**Your objective**
Of the lines below, write out exactly those from the line with "## Zr2Mo2C3 [R-3m]" through the line with "Answer: quadrupole coupling", both included, and skip the rest.

**Data for the task**
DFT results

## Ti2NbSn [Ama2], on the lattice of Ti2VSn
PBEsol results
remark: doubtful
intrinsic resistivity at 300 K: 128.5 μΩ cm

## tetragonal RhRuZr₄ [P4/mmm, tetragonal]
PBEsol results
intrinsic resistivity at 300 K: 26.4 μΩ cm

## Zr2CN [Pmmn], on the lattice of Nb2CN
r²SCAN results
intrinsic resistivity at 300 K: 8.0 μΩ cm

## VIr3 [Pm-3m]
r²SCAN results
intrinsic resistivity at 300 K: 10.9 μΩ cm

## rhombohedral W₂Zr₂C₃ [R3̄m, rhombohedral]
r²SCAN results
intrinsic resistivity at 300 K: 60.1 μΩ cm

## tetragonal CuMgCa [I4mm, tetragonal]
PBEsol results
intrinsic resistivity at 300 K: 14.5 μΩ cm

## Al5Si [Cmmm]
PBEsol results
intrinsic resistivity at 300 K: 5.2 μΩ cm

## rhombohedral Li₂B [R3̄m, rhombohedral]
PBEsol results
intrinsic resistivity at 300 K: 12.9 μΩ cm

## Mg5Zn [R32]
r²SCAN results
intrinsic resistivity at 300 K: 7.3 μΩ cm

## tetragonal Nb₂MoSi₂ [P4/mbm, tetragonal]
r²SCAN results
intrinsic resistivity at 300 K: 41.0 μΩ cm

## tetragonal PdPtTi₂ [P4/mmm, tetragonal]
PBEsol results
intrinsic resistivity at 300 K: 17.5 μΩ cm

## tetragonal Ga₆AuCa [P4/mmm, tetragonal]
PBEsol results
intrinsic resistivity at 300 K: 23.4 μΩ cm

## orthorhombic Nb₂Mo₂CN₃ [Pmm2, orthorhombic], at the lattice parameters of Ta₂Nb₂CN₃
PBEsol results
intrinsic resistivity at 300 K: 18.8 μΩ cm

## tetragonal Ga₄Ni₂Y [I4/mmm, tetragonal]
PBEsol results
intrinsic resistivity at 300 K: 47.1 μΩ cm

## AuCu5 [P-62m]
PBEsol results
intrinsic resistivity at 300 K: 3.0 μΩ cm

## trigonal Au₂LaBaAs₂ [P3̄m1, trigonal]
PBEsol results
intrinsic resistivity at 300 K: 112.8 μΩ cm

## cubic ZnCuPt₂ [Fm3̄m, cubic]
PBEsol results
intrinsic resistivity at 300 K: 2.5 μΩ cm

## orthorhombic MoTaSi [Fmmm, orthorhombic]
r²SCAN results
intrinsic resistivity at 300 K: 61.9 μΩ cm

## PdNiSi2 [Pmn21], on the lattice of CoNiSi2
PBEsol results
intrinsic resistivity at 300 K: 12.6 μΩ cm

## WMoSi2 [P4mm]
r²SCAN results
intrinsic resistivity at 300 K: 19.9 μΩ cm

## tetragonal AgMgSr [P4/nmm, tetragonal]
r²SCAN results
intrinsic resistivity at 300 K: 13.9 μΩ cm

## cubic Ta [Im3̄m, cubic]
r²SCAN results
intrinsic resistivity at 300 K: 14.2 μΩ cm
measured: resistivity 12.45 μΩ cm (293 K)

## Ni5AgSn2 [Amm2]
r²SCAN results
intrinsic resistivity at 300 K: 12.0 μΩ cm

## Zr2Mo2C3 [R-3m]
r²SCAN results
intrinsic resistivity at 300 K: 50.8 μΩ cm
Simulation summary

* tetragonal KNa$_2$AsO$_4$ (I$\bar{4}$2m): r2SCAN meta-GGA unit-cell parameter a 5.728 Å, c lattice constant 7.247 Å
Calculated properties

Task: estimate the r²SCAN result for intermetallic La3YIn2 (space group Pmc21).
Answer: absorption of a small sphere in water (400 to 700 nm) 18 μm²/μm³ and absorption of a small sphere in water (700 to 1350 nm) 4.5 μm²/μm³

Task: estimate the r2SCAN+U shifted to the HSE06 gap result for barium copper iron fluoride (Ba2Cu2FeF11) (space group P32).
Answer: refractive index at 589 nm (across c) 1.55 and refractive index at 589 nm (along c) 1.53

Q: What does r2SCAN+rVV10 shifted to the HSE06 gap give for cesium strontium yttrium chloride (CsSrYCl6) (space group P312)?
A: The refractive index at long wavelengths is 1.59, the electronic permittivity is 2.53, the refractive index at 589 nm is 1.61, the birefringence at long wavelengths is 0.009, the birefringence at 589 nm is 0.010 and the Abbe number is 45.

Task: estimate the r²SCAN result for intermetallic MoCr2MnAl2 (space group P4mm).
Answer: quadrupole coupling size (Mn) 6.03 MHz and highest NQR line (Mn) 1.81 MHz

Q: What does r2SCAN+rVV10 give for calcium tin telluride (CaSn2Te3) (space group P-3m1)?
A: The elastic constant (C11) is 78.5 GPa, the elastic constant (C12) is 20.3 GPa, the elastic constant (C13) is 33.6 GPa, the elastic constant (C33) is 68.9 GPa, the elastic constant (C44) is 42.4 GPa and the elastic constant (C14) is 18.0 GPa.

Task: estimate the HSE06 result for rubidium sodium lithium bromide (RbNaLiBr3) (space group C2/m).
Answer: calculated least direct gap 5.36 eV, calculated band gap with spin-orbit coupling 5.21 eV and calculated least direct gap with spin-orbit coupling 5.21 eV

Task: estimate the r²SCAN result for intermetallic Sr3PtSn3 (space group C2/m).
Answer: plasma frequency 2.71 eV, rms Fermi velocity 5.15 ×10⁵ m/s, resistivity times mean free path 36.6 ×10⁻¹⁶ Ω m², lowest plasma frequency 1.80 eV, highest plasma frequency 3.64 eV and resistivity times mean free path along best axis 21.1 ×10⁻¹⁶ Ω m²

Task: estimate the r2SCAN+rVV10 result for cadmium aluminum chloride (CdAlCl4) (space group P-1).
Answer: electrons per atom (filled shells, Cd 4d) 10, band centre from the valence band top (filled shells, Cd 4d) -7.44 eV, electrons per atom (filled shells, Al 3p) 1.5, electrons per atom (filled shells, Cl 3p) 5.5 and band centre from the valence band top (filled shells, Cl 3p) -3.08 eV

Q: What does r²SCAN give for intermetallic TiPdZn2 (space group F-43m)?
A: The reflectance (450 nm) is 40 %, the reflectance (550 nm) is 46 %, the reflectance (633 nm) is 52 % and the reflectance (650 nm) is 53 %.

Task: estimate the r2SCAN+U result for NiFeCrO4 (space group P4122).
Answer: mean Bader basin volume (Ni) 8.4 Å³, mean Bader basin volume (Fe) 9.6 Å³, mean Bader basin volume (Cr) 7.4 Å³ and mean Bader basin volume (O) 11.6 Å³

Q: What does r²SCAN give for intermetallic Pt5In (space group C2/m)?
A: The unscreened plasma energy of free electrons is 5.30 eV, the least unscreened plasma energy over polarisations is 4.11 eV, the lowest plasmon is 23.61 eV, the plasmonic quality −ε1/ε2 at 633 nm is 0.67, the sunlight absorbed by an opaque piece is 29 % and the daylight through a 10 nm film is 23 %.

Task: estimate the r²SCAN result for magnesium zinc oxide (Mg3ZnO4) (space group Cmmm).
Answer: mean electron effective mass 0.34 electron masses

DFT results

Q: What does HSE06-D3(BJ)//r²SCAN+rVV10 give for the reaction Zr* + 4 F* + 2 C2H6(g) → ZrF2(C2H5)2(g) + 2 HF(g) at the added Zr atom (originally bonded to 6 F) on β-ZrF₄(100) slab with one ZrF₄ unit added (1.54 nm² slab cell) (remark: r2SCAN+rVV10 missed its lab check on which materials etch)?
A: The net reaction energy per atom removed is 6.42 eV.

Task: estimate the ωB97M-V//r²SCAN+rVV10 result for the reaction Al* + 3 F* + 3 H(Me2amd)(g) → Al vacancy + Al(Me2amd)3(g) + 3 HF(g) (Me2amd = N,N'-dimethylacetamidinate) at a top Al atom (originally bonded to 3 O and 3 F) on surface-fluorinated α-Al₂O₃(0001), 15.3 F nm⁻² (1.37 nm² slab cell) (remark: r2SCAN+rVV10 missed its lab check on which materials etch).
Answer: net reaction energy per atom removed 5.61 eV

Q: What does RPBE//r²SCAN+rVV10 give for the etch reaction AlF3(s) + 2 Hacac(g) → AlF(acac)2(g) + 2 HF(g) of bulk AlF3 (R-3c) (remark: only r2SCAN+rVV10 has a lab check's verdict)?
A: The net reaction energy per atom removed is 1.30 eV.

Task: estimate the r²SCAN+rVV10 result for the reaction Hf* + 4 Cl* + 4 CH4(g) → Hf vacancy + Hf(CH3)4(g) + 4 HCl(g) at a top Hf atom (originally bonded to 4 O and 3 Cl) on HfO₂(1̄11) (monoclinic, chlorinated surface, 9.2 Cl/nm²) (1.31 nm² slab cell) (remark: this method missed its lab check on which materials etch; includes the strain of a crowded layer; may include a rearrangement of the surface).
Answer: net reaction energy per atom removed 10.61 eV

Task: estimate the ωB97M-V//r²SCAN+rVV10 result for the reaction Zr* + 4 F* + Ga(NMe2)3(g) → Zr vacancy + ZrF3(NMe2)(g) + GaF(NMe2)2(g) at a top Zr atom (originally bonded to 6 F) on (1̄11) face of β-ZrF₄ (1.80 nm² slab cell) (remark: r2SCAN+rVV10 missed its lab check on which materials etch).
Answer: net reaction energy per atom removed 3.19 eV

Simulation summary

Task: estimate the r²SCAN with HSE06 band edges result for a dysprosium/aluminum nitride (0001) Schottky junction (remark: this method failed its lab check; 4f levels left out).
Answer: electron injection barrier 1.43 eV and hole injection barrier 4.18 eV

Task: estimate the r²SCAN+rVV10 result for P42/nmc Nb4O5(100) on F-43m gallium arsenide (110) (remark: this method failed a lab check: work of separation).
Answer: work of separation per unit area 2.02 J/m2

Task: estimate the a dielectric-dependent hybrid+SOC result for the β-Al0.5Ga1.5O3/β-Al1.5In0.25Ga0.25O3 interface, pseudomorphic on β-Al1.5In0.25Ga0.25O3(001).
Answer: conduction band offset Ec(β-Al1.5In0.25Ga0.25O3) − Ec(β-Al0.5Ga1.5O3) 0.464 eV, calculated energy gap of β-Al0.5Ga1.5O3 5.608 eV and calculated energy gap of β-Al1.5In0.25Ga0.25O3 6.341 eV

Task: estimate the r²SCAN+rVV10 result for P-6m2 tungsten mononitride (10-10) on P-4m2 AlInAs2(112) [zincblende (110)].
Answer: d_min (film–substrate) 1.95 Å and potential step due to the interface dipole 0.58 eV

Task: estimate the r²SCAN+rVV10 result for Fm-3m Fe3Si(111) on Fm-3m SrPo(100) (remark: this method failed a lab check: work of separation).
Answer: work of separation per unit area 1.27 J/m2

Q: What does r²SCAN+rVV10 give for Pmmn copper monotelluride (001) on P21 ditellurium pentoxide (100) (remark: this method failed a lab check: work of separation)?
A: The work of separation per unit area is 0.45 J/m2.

**Task response**
## Zr2Mo2C3 [R-3m]
r²SCAN results
intrinsic resistivity at 300 K: 50.8 μΩ cm
Simulation summary

* tetragonal KNa$_2$AsO$_4$ (I$\bar{4}$2m): r2SCAN meta-GGA unit-cell parameter a 5.728 Å, c lattice constant 7.247 Å
Calculated properties

Task: estimate the r²SCAN result for intermetallic La3YIn2 (space group Pmc21).
Answer: absorption of a small sphere in water (400 to 700 nm) 18 μm²/μm³ and absorption of a small sphere in water (700 to 1350 nm) 4.5 μm²/μm³

Task: estimate the r2SCAN+U shifted to the HSE06 gap result for barium copper iron fluoride (Ba2Cu2FeF11) (space group P32).
Answer: refractive index at 589 nm (across c) 1.55 and refractive index at 589 nm (along c) 1.53

Q: What does r2SCAN+rVV10 shifted to the HSE06 gap give for cesium strontium yttrium chloride (CsSrYCl6) (space group P312)?
A: The refractive index at long wavelengths is 1.59, the electronic permittivity is 2.53, the refractive index at 589 nm is 1.61, the birefringence at long wavelengths is 0.009, the birefringence at 589 nm is 0.010 and the Abbe number is 45.

Task: estimate the r²SCAN result for intermetallic MoCr2MnAl2 (space group P4mm).
Answer: quadrupole coupling size (Mn) 6.03 MHz and highest NQR line (Mn) 1.81 MHz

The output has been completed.